TASK BRIEF: For the records that follow, please set down exactly the lines between the one holding "zinc nitride fluoride, 3.3" and the one holding "Pr₆Tl₆Os₂O₂₉: 14.28", inclusive, and only those.

(Saved data entries)
# Estimates from a network trained on simulations for real and hypothetical materials

We ran ML-r2SCAN+rVV10 on C4H4Li2O6 (space group Cc) and found that its modulus of elasticity is 42.7 GPa.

ML-r2SCAN predicts that BaHfMn2Sn intermetallic (space group Imm2) has a ratio of absorption cross-section to particle volume for a small sphere suspended in water at wavelengths of 700 to 1350 nm of 5.34 μm²/μm³.
ML-r²SCAN+rVV10 gives the Ba(110)–rutile-type SnO2(100) interface (remark: this method failed a lab check) a W_adh (upper limit 2 × metal surface energy) of 0.89 J m⁻².
ML-r2SCAN gives the strontium copper gold phosphide SrCuAuP (space group P4/nmm) a bulk resistivity times mean free path along the axis where the product is largest of 119 ×10⁻¹⁶ Ω m².
ML-r²SCAN+rVV10 predicts that NpHSeI (space group R3m) has a volume magnetization μ0M of 0.352 T.
ML-r²SCAN+rVV10 shifted to the HSE06 gap predicts that La4O5S (space group Immm) has a direct absorption coefficient at 589 nm of 0.0 per μm.
ML-r2SCAN gives Sm7Mn3Co7Si7Ir4 (space group P4/nmm) an imaginary part of the dielectric constant due to interband transitions at 0.75 eV of 32.1.
ML-r2SCAN predicts that Ti5Nb5Ca6 intermetallic (space group Amm2) has a product of bulk resistivity and mean free path (ρ0λ) along the optimal axis of 23.9 ×10⁻¹⁶ Ω m².
ML-HSE06 predicts that the lanthanum erbium bismuth oxide La7ErBi8O24 (space group Cc) has a n_max − n_min of 0.053.
ML-r²SCAN+rVV10 predicts that the palladium lanthanum antimonide Pd3LaSb8 (space group R-3) has a lightness in the CIE L*a*b* color space of 81.2.
ML-r2SCAN gives Y5Mg16Cu5 intermetallic (space group Cmcm) a ratio of absorption cross-section to particle volume for a small sphere suspended in water at wavelengths of 700 to 1350 nm of 3.63 μm²/μm³.
ML-r²SCAN+rVV10 predicts that Pd3Si2S6 (space group R-3m) (for T = 300 K) has a % of heat-carrying phonon scattering from 4ph processes of 10.0.
ML-r²SCAN+rVV10 gives BaPtSb (space group Pnma) a DOS at EF of 0.573 per eV per atom.
ML-r2SCAN predicts that Pr3Y9Sc2BeS22 (space group P-1) (remark: 4f levels left out) has an estimated V(∂Eg^dir/∂V) of 2.05 eV.
ML-r2SCAN predicts that VMn2Ag3 intermetallic (space group P4mm) has an imaginary part of the dielectric constant due to interband transitions at 1.25 eV of 28.3.
ML-r2SCAN gives Ba3Cu2Ga4 intermetallic (space group C2/m) an elastic constant C66 of 18.2 GPa.
ML-r2SCAN gives TiRh6Sn intermetallic (space group P4/mmm) an elastic constant C66 of 130.9 GPa.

# Properties predicted by machine learning for materials that may not exist (not calculations)

We ran ML-r²SCAN on Fe5Si3 on a Ge(100) substrate and found that its interface energy is 1.85 J/m².
We ran ML-r²SCAN on Rh on a N-terminated diamond(100) substrate and found that its interface energy is 4.15 J/m².
We ran ML-r²SCAN on NbCrN on a CdZnTe2(001) substrate and found that its interface energy is 0.31 J/m².
We ran ML-r²SCAN on RhO2 on a ZnTe(001) substrate and found that its interface energy is -1.25 J/m².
# Properties predicted by machine learning for possibly hypothetical materials

crystal; symmetry; method; linear spin-splitting coefficient of the conduction band [eV Å]
MnC6O2N6H8; No. 12; ML-r2SCAN with spin–orbit coupling; 0.000
RbHgAuO2; Cmme; ML-r2SCAN with spin–orbit coupling; 0.000
CsInW2O8; P-3m1; ML-r2SCAN with spin–orbit coupling; 0.000
K3Ag5Br8; No. 166; ML-r2SCAN with spin–orbit coupling; 0.000
Tl2Re3Se6; C2/c; ML-r2SCAN with spin–orbit coupling; 0.000
CaBi3O4Cl3; I4mm; ML-r2SCAN with spin–orbit coupling; 0.259
Si2Ge3O10; C2/m; ML-r2SCAN with spin–orbit coupling; 0.000
In3SbS3; No. 8; ML-r2SCAN with spin–orbit coupling; 0.480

Estimates, from a fitted model

ML-estimated band gap [eV]:
Li$_{2}$TiTeO$_{5.88}$N$_{0.12}$, 3.4
B$_{6}$MnTe$_{2}$, 1.4
Ba$_{3}$Bi$_{1.98}$Gd$_{0.02}$TeO$_{9}$, 2.3
Mn$_{3}$N$_{3.8}$P$_{0.2}$, 1.3
Mg0.25Zn0.75SiO3, 6.2
Cu0.1Ag0.9Mg2InTe4, 1.6
Li$_{0.275}$Ag$_{0.4}$Te$_{2}$InCu$_{0.275}$ (I-42d, #122), 1.0
Sr2ErNbO6, 3.9
BaGaInO$_{4}$, 3.6
Na2SnHgS4, 2.4
Sr$_{0.95}$Ba$_{0.05}$Ag$_{2}$GeO$_{4}$, 2.2
Zn$_{0.1}$Mg$_{0.9}$Te, 3.2
Mg$_{2}$SiTe$_{4}$, 1.7
CsSnCl0.24Br2.76, 1.9
Ag$_{2}$Zn$_{6}$S$_{7}$, 2.7
Cd$_{0.9}$Ga$_{0.1}$O, 2.6
zinc nitride fluoride, 3.3
HoH$_{3}$C$_{3}$O$_{6}$, 5.3
KB$_{3}$P$_{2}$Se$_{10}$, 2.5
CaZn$_{0.85}$Mg$_{0.15}$SO, 4.0
TaNiN1.7O0.3, 0.9
InHg$_{4}$P$_{3.1}$Br$_{2.9}$, 1.9
CdCu$_{2}$I$_{4}$, 2.8
HN0.99Sb0.01, 4.7
Ca$_{2}$Ba$_{5}$Si$_{8}$O$_{22}$F$_{2}$, 7.2
Pb$_{0.4}$Ca$_{0.18}$Ba$_{0.12}$Sr$_{0.3}$MoO$_{4}$, 3.5
SrAl$_{15}$O$_{23}$, 7.7
Li3NiSe4, 0.66
V$_{2}$SnSe$_{3}$S$_{3}$, 0.52
Ni2CaSO6, 3.9
CoPS$_{0.75}$O$_{0.25}$, 0.46
Ba$_{0.4}$Na$_{4}$Mg$_{0.6}$Si$_{2}$Se$_{6}$, 2.9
Estimates, from a fitted model

ML-estimated mean atomic volume [Å³/atom]:
Si₅P₂H₁₄O₆: 12.66
Cr₃F₄I₆P₂: 25.9
Mg₂NClO₃: 14.23
CeMgSO: 17.34
H₁₃C₆ClO₂: 8.88
SiH14B4N2F6: 9.41
Sc₆SiC₄: 14.66
CsNaEuTaO₅: 16.03
Ba3Na2Zn15Sn4: 22.0
Ca₁₀Cu₅Sb₁₀O₂₉: 15.52
La6In2Cu3O6: 19.59
KGe₆SICl₆O₄: 24.9
PrVC₂: 13.45
CaP₀.₀₈Sb₃.₉₂H₆S₂O₁₆: 12.40
Pbam Sr5Sn0.4Si1.6As6: 27.9
AgSClO3: 16.18
Mn₂PHO₅: 11.15
CsNaO₁₀W₃: 14.81
H₄ReC₅N₂ClO₂ (P2₁/c, #14): 12.97
Na₃RbCu₁₀Pb₆O₁₉: 14.41
MnPS₃F·2H₂O: 14.50
In3Sb5O12: 15.42
BaTl2Se2O8: 16.90
KFO₃: 15.76
La2CoIn8: 24.5
CaBaPdO₃ (C2/m, #12): 15.40
NdMn₆H₆ClO₈: 11.36
P-1 CuGeH12N2O6: 8.29
C₉TeClOF₅ (P2₁/c, #14): 14.54
Se₂O₅F₂: 15.11
CsSm2Tl3Te5: 37.1
Pr₆Tl₆Os₂O₂₉: 14.28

Output of a DFT surrogate for materials that may not exist (not calculations):

ML-r2SCAN run on BeSi (R3m) finished: intraband plasma frequency = 4.92 eV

Predictions of a model fitted to DFT for known or invented materials:

When NiSb2Te3Se3 [No. 38] is calculated with ML-r2SCAN+rVV10, the plasma frequency along the direction where it is highest is 3.11 eV.
We ran ML-r2SCAN on SnCoNi8 [No. 194] and found that its modulus of the electron spin polarization P(E_F) is 68.3 %.
We ran ML-r2SCAN+rVV10 on Ba2IBrF2 [No. 99] and found that its net magnetization is 0.000 μB/atom.
When In15GdO24 [No. 5] (at a temperature of 300 K) is calculated with ML-r2SCAN, the lattice thermal conductivity of a polycrystal with 100 nm grains is 4.3 W/(m K).
We ran ML-HSE06 on MgGeN2 [I-42d] and found that its reflectance R (hν < E_g) is 0.132.
When NbSiRu2 [No. 225] is calculated with ML-r2SCAN, the real part of the dielectric constant at a wavelength of 633 nm is 23.3.
We ran ML-r2SCAN on Rh6Ru2Sn8Y6C [No. 38] and found that its bulk modulus of elasticity is 121 GPa.
When Na2YSbOS3 [P21] is calculated with ML-r2SCAN+rVV10, the E-modulus is 56 GPa.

A fitted model's guesses

[ML-r²SCAN+rVV10] HoGa5Ge2Br22 (Fddd): Debye characteristic temperature from the first moment of the phonon spectrum = 225 K
[ML-r2SCAN meta-GGA] Y3GeN (P4/mbm): Debye characteristic temperature from the first moment of the phonon spectrum = 362 K
[ML-r²SCAN+U] Rb2Co3V2O8(OH)2 (C2/m): Debye characteristic temperature from the first moment of the phonon spectrum = 949 K
[ML-r²SCAN+rVV10] K2Rb2ZnBi2 (R-3m): Debye characteristic temperature from the first moment of the phonon spectrum = 150 K
[ML-r²SCAN+U] Bi2NiSiO6 (R3): Debye characteristic temperature from the first moment of the phonon spectrum = 664 K
[ML-r2SCAN meta-GGA] PdSeO4 (P42/m): Debye characteristic temperature from the first moment of the phonon spectrum = 768 K
[ML-r2SCAN meta-GGA] SrMnAsClF8 (P212121): Debye characteristic temperature from the first moment of the phonon spectrum = 516 K
[ML-r2SCAN meta-GGA] Sc2TiO5 (C2/c): Debye characteristic temperature from the first moment of the phonon spectrum = 725 K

Predictions of a model fitted to DFT for real and hypothetical materials:

crystal & symmetry & case & functional & remark & result \\
\hline
Rb₂Zr(AsO₄)₂(0001) surface & P3̄ & from the bulk band edges & ML-r2SCAN meta-GGA & - & IP 5.90 eV \\
AgAlSe₂ & I4̄2d & Ti substitutional on Al & ML-HSE06 hybrid DFT & further charges may be stable & transition level ε(+/0) measured from the VBM 0.78 eV \\
Ir₃Sb₇(211) surface & Im3̄m & - & ML-DFT-LDA & - & work function φ 4.74 eV \\
HfB₂/ZnS(001) Schottky junction & - & - & ML-r2SCAN meta-GGA & - & interface energy per unit area 0.90 J m⁻² \\
Pt₃Sn(111)–single-layer arsenene interface & - & - & ML-r2SCAN+rVV10 & - & unrelaxed interfacial cleavage energy 1.51 J m⁻² \\
amorphous magnesium silicon tantalum oxynitride (Mg₀.₅₈Si₀.₃₆Ta₀.₀₆O₀.₈₈₃N₀.₃₇₈) & - & - & an ML model of a learned potential & - & specific mass 3.35 g/cm3 \\
La6SnO12 & P-1 & (-121) surface & ML-r2SCAN meta-GGA & - & DFT-r2SCAN OH adsorption energy 0.49 eV \\
Cd₄TiN₄ & Cmcm & temperature: 300 & ML-r2SCAN meta-GGA & - & isotope-pure κph at T = 300 K, averaged over directions (BTE, r2SCAN) 3.4 W m-1 K-1 \\
amorphous Si₀.₄₁Y₀.₂₇B₀.₂₆Al₀.₀₆O₁.₇₁ & - & - & ML-r2SCAN meta-GGA & a learned potential made the glass & εs 7.6 \\
In0.8125Ga0.1875As/Al0.875Ga0.125As0.0625Sb0.9375 on InP(001) & - & - & ML-HSE06 + SOC & this method failed a lab check & conduction band offset ΔEc (positive if lower in the first layer) 1.02 eV \\
Mn3ZnFe2Co4Sn & Immm & (010) surface & ML-r2SCAN meta-GGA & - & work function φ 4.50 eV \\
Zn₂TeS & P3m1 & Te–Zn antisite pair, charge: 0 & ML-r2SCAN+rVV10 & - & formation energy of a close antisite pair 4.35 eV \\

GaAsSb (Sb content 93.75%)/InGaSb (In content 6.25%), coherently strained to (110)-oriented InP / ML-HSE06 + SOC (remark: this method failed a lab check) / electron barrier from the first layer into the second -0.05 eV
Hf2Cu4SnAs3 (P-4m2) / ML-r²SCAN / plasma frequency 3.86 eV
Ca3Si2O7 (P2_1/c), substitutional P impurity at the Si site / an ML model of the study of a defect (r2SCAN, against HSE06's band edges, with one trapped carrier's self-interaction removed) (remark: further charges may be stable) / defect's formation energy in mid-gap, under the growth that favours it -0.01 eV
Ac2La4C3Cl6 (P2_1/c) / ML-r2SCAN+rVV10 / mean electron mass 0.94 electron masses
amorphous In56Sn20Si18Ga6 oxide / ML-r2SCAN with HSE06's shift (remark: a learned potential made the glass; this method failed a lab check) / estimated Tauc gap 2.65 eV
Nb11WB12 (Pm) / ML-r²SCAN / estimated band gap 0.00 eV
Mo3Ge/AlN (10-10) interface / ML-r2SCAN with HSE06 band edges (remark: this method failed a lab check) / electron barrier 2.61 eV
ScAl3Te6 (P-31c), (10-12) surface / ML-r2SCAN+rVV10 / ionization potential 5.66 eV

RESULT OF THIS EXERCISE:
zinc nitride fluoride, 3.3
HoH$_{3}$C$_{3}$O$_{6}$, 5.3
KB$_{3}$P$_{2}$Se$_{10}$, 2.5
CaZn$_{0.85}$Mg$_{0.15}$SO, 4.0
TaNiN1.7O0.3, 0.9
InHg$_{4}$P$_{3.1}$Br$_{2.9}$, 1.9
CdCu$_{2}$I$_{4}$, 2.8
HN0.99Sb0.01, 4.7
Ca$_{2}$Ba$_{5}$Si$_{8}$O$_{22}$F$_{2}$, 7.2
Pb$_{0.4}$Ca$_{0.18}$Ba$_{0.12}$Sr$_{0.3}$MoO$_{4}$, 3.5
SrAl$_{15}$O$_{23}$, 7.7
Li3NiSe4, 0.66
V$_{2}$SnSe$_{3}$S$_{3}$, 0.52
Ni2CaSO6, 3.9
CoPS$_{0.75}$O$_{0.25}$, 0.46
Ba$_{0.4}$Na$_{4}$Mg$_{0.6}$Si$_{2}$Se$_{6}$, 2.9
Estimates, from a fitted model

ML-estimated mean atomic volume [Å³/atom]:
Si₅P₂H₁₄O₆: 12.66
Cr₃F₄I₆P₂: 25.9
Mg₂NClO₃: 14.23
CeMgSO: 17.34
H₁₃C₆ClO₂: 8.88
SiH14B4N2F6: 9.41
Sc₆SiC₄: 14.66
CsNaEuTaO₅: 16.03
Ba3Na2Zn15Sn4: 22.0
Ca₁₀Cu₅Sb₁₀O₂₉: 15.52
La6In2Cu3O6: 19.59
KGe₆SICl₆O₄: 24.9
PrVC₂: 13.45
CaP₀.₀₈Sb₃.₉₂H₆S₂O₁₆: 12.40
Pbam Sr5Sn0.4Si1.6As6: 27.9
AgSClO3: 16.18
Mn₂PHO₅: 11.15
CsNaO₁₀W₃: 14.81
H₄ReC₅N₂ClO₂ (P2₁/c, #14): 12.97
Na₃RbCu₁₀Pb₆O₁₉: 14.41
MnPS₃F·2H₂O: 14.50
In3Sb5O12: 15.42
BaTl2Se2O8: 16.90
KFO₃: 15.76
La2CoIn8: 24.5
CaBaPdO₃ (C2/m, #12): 15.40
NdMn₆H₆ClO₈: 11.36
P-1 CuGeH12N2O6: 8.29
C₉TeClOF₅ (P2₁/c, #14): 14.54
Se₂O₅F₂: 15.11
CsSm2Tl3Te5: 37.1
Pr₆Tl₆Os₂O₂₉: 14.28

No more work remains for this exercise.